__WORK REQUIRED__. The answer is a stretch of the material below, returned exactly: the line containing "YIrO4(100) surface; P21/c, #14;", the line containing "ZrGexSi1−xO4 (x = 0.25);", and all lines between.

__DATA FOR THIS TASK__.
+-------+
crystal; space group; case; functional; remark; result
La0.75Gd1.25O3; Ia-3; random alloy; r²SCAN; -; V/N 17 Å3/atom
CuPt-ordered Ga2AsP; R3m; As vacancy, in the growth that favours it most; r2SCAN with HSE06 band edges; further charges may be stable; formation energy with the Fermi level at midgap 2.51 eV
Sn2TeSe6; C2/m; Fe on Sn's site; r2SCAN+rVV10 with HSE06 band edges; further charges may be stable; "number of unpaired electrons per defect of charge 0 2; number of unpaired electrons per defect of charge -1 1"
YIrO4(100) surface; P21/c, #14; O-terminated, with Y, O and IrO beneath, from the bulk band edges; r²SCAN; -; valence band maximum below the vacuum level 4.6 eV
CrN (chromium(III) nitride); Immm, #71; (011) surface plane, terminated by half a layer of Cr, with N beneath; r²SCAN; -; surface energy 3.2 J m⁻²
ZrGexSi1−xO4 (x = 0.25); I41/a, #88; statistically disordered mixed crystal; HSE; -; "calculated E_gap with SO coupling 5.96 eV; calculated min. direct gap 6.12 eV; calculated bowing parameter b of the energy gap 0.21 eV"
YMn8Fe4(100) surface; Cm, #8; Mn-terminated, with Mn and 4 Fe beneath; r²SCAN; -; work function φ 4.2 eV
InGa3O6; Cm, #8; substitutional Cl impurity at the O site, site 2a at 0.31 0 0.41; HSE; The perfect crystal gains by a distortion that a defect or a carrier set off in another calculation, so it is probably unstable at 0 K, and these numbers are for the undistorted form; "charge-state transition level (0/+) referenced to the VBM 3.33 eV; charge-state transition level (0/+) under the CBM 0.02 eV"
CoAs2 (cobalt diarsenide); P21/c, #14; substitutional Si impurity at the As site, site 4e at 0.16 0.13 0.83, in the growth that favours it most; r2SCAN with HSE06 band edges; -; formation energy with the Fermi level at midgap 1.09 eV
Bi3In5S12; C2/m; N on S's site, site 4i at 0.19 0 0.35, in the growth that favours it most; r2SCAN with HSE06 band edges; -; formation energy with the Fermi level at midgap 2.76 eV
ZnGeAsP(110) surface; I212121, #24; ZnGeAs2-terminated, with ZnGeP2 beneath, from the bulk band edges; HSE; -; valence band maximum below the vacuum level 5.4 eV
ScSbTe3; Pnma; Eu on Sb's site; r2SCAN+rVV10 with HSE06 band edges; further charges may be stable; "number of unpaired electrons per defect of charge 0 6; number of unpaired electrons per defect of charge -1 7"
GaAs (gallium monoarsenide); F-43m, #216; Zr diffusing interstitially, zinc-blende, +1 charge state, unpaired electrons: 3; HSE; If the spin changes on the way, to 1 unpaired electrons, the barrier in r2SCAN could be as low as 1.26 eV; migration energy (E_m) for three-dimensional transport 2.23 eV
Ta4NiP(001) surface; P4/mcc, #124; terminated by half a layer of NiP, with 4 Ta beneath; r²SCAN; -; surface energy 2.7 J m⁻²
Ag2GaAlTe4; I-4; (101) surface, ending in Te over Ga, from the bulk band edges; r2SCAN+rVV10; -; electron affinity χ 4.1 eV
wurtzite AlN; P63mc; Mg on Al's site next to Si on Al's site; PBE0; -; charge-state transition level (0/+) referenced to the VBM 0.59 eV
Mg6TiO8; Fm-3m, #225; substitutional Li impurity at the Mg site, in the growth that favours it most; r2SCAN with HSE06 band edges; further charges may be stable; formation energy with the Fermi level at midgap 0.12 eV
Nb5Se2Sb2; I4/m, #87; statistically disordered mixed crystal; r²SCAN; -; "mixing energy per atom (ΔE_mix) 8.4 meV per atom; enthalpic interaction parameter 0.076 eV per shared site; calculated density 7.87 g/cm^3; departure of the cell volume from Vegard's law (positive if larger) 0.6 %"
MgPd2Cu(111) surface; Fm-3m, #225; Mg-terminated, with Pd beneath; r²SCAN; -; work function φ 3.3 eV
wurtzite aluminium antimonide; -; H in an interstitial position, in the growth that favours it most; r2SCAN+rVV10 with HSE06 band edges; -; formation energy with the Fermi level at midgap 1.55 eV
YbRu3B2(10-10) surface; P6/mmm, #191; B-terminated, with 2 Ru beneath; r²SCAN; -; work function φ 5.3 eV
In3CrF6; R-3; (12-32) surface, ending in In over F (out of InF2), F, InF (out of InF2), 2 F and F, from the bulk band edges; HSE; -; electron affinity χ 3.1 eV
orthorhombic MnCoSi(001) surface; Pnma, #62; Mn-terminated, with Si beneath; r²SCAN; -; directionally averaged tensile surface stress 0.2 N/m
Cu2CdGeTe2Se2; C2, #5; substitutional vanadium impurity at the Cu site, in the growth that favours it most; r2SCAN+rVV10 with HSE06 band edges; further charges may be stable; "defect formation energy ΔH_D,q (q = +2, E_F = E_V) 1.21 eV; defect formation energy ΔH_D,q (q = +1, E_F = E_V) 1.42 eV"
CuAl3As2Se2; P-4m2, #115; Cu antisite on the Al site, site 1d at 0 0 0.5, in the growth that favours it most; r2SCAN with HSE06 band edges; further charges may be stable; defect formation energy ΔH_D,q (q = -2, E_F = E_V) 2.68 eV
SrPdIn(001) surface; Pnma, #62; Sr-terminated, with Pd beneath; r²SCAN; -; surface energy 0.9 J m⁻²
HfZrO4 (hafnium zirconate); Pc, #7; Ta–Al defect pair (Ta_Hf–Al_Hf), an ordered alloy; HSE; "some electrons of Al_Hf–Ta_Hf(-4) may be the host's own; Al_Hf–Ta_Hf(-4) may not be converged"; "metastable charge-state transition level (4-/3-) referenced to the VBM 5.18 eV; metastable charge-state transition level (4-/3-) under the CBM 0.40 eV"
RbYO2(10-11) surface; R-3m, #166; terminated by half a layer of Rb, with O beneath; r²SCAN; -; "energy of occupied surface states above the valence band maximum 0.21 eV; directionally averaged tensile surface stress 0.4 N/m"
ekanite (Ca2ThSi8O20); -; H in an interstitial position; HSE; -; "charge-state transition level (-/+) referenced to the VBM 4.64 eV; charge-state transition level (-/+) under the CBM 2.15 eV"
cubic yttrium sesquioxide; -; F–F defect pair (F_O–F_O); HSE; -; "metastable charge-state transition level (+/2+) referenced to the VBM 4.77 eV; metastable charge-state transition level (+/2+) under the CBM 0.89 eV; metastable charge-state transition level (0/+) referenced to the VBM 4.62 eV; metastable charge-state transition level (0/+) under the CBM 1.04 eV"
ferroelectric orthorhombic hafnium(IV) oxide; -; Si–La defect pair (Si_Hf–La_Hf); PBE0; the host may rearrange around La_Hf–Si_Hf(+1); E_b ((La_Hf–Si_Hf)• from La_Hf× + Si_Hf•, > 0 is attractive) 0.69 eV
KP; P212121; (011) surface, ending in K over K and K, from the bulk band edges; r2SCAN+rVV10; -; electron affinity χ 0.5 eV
+-------+
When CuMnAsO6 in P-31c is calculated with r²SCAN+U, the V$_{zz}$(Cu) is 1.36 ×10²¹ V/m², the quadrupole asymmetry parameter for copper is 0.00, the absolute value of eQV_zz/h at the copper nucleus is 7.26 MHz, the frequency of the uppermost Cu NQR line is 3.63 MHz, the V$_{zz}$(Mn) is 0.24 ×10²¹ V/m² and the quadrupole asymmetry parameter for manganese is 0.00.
+-------+
__WRITTEN SOLUTION__.
YIrO4(100) surface; P21/c, #14; O-terminated, with Y, O and IrO beneath, from the bulk band edges; r²SCAN; -; valence band maximum below the vacuum level 4.6 eV
CrN (chromium(III) nitride); Immm, #71; (011) surface plane, terminated by half a layer of Cr, with N beneath; r²SCAN; -; surface energy 3.2 J m⁻²
ZrGexSi1−xO4 (x = 0.25); I41/a, #88; statistically disordered mixed crystal; HSE; -; "calculated E_gap with SO coupling 5.96 eV; calculated min. direct gap 6.12 eV; calculated bowing parameter b of the energy gap 0.21 eV"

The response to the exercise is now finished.